_Work required_
Out of the material that follows, write out exactly the lines from the line with "mass 1.1 mₑ" to the line with "modulus 15 GPa", both ends included, and no others.

_Given entries_
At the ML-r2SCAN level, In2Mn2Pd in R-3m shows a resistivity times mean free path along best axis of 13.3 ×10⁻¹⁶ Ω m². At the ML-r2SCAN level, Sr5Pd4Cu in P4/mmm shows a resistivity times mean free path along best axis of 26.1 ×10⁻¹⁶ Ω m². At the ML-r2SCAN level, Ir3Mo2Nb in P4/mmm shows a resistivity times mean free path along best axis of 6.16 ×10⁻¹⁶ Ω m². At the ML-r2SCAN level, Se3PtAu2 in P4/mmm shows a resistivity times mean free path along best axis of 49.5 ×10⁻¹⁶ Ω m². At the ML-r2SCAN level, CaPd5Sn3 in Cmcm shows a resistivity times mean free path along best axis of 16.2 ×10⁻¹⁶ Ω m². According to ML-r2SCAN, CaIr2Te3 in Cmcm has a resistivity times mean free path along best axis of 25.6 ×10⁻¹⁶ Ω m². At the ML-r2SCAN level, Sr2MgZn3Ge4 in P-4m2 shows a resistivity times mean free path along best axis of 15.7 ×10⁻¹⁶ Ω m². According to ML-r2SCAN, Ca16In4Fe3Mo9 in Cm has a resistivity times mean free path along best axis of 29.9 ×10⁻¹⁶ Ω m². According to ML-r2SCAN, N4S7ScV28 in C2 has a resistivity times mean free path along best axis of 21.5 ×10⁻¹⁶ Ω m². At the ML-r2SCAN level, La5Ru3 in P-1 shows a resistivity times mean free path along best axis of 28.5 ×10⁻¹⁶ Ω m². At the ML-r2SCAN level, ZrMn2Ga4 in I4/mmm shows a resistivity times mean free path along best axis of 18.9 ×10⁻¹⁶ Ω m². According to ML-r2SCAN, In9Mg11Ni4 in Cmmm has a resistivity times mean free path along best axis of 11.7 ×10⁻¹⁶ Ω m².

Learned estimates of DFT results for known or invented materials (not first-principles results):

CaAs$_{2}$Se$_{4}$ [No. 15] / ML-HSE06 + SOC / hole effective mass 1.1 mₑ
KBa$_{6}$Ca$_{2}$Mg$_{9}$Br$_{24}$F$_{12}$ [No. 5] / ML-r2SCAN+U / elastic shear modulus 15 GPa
...
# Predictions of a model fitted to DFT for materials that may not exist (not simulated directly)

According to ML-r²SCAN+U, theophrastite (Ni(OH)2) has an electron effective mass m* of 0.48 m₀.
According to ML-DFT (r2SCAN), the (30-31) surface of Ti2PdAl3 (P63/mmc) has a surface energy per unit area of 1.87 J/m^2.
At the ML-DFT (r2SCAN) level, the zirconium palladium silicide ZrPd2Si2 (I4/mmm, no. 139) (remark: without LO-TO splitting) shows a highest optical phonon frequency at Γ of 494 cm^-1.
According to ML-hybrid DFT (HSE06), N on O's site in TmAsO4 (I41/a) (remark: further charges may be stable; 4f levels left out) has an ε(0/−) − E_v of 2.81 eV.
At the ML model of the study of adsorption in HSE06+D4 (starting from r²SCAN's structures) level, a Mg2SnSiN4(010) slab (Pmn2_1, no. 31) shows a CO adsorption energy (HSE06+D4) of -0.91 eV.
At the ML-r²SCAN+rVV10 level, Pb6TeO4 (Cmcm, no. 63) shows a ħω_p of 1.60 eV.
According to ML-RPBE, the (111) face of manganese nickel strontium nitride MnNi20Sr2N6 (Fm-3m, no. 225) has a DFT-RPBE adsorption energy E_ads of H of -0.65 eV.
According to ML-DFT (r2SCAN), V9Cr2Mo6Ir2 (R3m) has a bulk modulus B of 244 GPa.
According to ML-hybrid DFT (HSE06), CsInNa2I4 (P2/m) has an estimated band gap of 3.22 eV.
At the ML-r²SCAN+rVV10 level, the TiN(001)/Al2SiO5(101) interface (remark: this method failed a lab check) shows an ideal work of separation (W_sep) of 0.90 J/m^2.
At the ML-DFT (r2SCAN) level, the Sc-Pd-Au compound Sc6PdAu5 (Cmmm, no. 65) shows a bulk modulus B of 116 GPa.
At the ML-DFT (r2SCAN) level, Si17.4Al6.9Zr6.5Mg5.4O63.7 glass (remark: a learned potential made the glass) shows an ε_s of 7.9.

_Output of the task_
CaAs$_{2}$Se$_{4}$ [No. 15] / ML-HSE06 + SOC / hole effective mass 1.1 mₑ
KBa$_{6}$Ca$_{2}$Mg$_{9}$Br$_{24}$F$_{12}$ [No. 5] / ML-r2SCAN+U / elastic shear modulus 15 GPa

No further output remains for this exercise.